## Your goal
Each record should be written out exactly as it stands.

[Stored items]

──────

Relaxed crystal structures

ScPt2 (I41/amd), relaxed in r2SCAN:
{"group": "I4_1/amd", "origin": 2, "cell": {"a": 3.963, "c": 24.909}, "sites": [["Sc", "8e", 0, 0.25, 0.2982], ["Pt", "8e", 0, 0.25, 0.1242], ["Pt", "8e", 0, 0.25, 0.7912]]}

MgPt2 (I41/amd), relaxed in r2SCAN:
{"group": "I4_1/amd", "origin": 2, "cell": {"a": 3.914, "c": 24.065}, "sites": [["Mg", "8e", 0, 0.25, 0.2959], ["Pt", "8e", 0, 0.25, 0.1234], ["Pt", "8e", 0, 0.25, 0.7907]]}

Pt2Au (P-3m1), relaxed in r2SCAN:
{"group": "P-3m1", "cell": {"a": 2.806, "c": 7.02}, "sites": [["Pt", "2d", "1/3", "2/3", 0.337], ["Au", "1a", 0, 0, 0]]}

Pt2Au (P-3m1), relaxed in revTPSS:
{"group": "P-3m1", "cell": {"a": 2.79, "c": 6.944}, "sites": [["Pt", "2d", "1/3", "2/3", 0.3367], ["Au", "1a", 0, 0, 0]]}

CrPt2 (Cmmm), relaxed in r2SCAN:
{"group": "Cmmm", "cell": {"a": 11.732, "b": 3.9, "c": 3.852}, "sites": [["Cr", "4g", 0.3309, 0, 0], ["Pt", "4h", 0.1688, 0, 0.5], ["Pt", "2c", 0.5, 0, 0.5], ["Pt", "2a", 0, 0, 0]]}

CrPt2 (I4/mmm), no spin, relaxed in r2SCAN:
{"group": "I4/mmm", "cell": {"a": 2.691, "c": 11.568}, "sites": [["Cr", "2a", 0, 0, 0], ["Pt", "4e", 0, 0, 0.3457]]}

Cr9Pt18C (I4/mmm), no spin, relaxed in r2SCAN:
{"group": "I4/mmm", "cell": {"a": 8.088, "c": 11.73}, "sites": [["C", "2a", 0, 0, 0], ["Cr", "8h", 0.1727, 0.1727, 0], ["Cr", "8j", 0.1624, 0.5, 0], ["Cr", "2b", 0, 0, 0.5], ["Pt", "4e", 0, 0, 0.1738], ["Pt", "16n", 0, 0.3351, 0.1549], ["Pt", "16m", 0.3327, 0.3327, 0.1516]]}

──────

## Result
Relaxed crystal structures

ScPt2 (I41/amd), relaxed in r2SCAN:
{"group": "I4_1/amd", "origin": 2, "cell": {"a": 3.963, "c": 24.909}, "sites": [["Sc", "8e", 0, 0.25, 0.2982], ["Pt", "8e", 0, 0.25, 0.1242], ["Pt", "8e", 0, 0.25, 0.7912]]}

MgPt2 (I41/amd), relaxed in r2SCAN:
{"group": "I4_1/amd", "origin": 2, "cell": {"a": 3.914, "c": 24.065}, "sites": [["Mg", "8e", 0, 0.25, 0.2959], ["Pt", "8e", 0, 0.25, 0.1234], ["Pt", "8e", 0, 0.25, 0.7907]]}

Pt2Au (P-3m1), relaxed in r2SCAN:
{"group": "P-3m1", "cell": {"a": 2.806, "c": 7.02}, "sites": [["Pt", "2d", "1/3", "2/3", 0.337], ["Au", "1a", 0, 0, 0]]}

Pt2Au (P-3m1), relaxed in revTPSS:
{"group": "P-3m1", "cell": {"a": 2.79, "c": 6.944}, "sites": [["Pt", "2d", "1/3", "2/3", 0.3367], ["Au", "1a", 0, 0, 0]]}

CrPt2 (Cmmm), relaxed in r2SCAN:
{"group": "Cmmm", "cell": {"a": 11.732, "b": 3.9, "c": 3.852}, "sites": [["Cr", "4g", 0.3309, 0, 0], ["Pt", "4h", 0.1688, 0, 0.5], ["Pt", "2c", 0.5, 0, 0.5], ["Pt", "2a", 0, 0, 0]]}

CrPt2 (I4/mmm), no spin, relaxed in r2SCAN:
{"group": "I4/mmm", "cell": {"a": 2.691, "c": 11.568}, "sites": [["Cr", "2a", 0, 0, 0], ["Pt", "4e", 0, 0, 0.3457]]}

Cr9Pt18C (I4/mmm), no spin, relaxed in r2SCAN:
{"group": "I4/mmm", "cell": {"a": 8.088, "c": 11.73}, "sites": [["C", "2a", 0, 0, 0], ["Cr", "8h", 0.1727, 0.1727, 0], ["Cr", "8j", 0.1624, 0.5, 0], ["Cr", "2b", 0, 0, 0.5], ["Pt", "4e", 0, 0, 0.1738], ["Pt", "16n", 0, 0.3351, 0.1549], ["Pt", "16m", 0.3327, 0.3327, 0.1516]]}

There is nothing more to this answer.